• [REQUIREMENT]: For the records below, tally the lines that contain "functional" and give only that number.

=====

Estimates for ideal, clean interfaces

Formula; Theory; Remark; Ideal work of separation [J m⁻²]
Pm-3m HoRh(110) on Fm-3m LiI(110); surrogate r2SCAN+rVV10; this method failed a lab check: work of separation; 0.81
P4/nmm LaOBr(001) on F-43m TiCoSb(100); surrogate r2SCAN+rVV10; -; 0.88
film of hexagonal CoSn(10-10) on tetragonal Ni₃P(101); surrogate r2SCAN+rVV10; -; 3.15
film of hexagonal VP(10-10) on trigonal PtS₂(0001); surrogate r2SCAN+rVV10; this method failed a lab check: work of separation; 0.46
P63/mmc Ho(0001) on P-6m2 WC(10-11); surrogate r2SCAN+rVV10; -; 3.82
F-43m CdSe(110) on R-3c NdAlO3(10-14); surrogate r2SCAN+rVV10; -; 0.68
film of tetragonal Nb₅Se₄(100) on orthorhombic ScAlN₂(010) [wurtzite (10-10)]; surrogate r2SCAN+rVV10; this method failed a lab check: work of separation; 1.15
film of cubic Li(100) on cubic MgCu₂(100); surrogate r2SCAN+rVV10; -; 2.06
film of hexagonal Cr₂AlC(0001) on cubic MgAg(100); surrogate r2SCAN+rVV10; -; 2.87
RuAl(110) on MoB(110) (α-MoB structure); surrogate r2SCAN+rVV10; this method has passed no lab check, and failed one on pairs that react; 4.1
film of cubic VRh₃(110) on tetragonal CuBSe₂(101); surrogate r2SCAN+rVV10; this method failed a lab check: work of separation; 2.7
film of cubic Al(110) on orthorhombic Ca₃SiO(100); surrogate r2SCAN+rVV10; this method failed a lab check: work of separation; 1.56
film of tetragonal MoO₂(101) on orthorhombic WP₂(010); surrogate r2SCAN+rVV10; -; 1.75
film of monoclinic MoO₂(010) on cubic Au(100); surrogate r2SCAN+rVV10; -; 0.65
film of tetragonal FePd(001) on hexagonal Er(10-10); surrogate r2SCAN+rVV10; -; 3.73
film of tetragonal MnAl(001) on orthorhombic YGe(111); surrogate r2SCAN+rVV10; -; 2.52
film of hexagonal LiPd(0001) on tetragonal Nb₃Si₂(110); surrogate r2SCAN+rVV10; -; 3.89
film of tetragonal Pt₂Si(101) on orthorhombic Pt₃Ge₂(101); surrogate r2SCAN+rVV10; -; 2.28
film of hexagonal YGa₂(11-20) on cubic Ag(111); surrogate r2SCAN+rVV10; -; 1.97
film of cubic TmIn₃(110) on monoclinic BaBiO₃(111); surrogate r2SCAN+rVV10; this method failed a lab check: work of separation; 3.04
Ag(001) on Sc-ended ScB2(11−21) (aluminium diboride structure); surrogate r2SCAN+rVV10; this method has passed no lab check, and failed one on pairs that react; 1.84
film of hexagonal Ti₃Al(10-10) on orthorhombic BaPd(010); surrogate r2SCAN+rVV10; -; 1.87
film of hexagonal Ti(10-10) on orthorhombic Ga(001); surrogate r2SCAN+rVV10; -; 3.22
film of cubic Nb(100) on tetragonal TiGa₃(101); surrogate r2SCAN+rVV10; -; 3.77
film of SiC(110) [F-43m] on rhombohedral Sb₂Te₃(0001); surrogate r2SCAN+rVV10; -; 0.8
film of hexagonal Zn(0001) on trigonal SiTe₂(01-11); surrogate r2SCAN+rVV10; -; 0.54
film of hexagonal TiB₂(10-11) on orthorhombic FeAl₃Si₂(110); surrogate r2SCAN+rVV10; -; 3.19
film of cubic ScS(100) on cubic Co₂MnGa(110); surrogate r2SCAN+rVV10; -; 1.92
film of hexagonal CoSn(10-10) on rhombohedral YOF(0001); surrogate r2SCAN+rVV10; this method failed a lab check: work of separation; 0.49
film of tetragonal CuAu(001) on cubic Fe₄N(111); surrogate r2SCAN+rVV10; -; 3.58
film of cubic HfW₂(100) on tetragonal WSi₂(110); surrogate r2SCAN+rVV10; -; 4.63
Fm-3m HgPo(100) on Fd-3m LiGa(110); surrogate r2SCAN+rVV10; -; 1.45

=====

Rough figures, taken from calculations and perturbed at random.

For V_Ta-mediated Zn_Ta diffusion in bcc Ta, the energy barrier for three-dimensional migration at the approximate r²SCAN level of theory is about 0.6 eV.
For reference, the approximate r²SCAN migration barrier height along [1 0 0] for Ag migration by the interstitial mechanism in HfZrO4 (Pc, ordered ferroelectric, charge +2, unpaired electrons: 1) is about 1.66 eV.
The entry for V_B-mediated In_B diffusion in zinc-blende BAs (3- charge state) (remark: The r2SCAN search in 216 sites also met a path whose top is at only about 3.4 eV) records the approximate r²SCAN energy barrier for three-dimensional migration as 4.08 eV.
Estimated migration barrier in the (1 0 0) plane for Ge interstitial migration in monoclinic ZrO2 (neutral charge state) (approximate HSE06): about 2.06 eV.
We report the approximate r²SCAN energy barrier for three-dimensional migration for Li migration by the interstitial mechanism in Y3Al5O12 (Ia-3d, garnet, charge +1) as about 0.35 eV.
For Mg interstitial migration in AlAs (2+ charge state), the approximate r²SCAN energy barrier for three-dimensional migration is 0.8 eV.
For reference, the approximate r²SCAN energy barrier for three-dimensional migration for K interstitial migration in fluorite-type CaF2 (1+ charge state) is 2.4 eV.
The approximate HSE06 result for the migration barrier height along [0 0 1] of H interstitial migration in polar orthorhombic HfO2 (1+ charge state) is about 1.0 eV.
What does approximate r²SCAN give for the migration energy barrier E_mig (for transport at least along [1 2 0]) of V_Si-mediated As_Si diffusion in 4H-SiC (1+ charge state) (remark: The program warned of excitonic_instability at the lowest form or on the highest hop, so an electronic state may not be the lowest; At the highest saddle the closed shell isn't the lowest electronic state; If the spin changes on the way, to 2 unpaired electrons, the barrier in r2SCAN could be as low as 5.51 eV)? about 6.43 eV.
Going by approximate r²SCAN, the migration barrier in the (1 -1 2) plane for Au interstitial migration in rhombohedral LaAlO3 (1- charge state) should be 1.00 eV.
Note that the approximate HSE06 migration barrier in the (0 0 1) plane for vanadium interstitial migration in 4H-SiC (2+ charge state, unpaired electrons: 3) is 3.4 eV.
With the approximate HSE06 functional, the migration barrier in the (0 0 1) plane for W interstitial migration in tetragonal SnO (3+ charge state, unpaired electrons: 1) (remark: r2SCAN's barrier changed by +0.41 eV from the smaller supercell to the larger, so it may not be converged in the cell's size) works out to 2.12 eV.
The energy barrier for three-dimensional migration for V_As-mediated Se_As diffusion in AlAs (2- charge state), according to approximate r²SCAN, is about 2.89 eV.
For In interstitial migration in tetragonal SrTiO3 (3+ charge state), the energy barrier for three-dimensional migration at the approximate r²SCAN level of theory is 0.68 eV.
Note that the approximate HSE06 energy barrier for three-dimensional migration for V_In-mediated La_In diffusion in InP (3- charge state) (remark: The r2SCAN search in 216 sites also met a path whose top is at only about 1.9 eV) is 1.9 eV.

=====

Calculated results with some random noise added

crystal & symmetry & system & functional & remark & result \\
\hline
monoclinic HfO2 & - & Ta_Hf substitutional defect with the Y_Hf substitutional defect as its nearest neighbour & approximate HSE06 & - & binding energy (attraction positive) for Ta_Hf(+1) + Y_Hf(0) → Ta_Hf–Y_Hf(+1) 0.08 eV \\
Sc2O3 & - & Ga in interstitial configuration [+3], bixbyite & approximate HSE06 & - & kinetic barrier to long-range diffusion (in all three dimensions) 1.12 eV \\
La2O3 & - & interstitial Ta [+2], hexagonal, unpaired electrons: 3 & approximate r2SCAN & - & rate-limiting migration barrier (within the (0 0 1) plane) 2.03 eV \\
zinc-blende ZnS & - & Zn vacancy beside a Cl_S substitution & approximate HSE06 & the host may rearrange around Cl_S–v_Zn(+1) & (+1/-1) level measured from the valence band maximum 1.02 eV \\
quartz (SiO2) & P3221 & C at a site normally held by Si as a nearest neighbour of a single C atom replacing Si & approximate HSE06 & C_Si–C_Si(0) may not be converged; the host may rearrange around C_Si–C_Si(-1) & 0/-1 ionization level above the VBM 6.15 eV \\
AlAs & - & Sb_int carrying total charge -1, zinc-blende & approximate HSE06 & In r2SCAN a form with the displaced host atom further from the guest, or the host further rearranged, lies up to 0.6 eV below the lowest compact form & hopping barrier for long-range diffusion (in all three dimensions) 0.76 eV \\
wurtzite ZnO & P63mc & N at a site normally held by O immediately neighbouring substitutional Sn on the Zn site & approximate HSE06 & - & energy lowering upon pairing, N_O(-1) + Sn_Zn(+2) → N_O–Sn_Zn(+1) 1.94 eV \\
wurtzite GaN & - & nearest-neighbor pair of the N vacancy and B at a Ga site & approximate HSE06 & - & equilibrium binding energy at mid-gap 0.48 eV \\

=====

• [ANSWER SECTION]: 2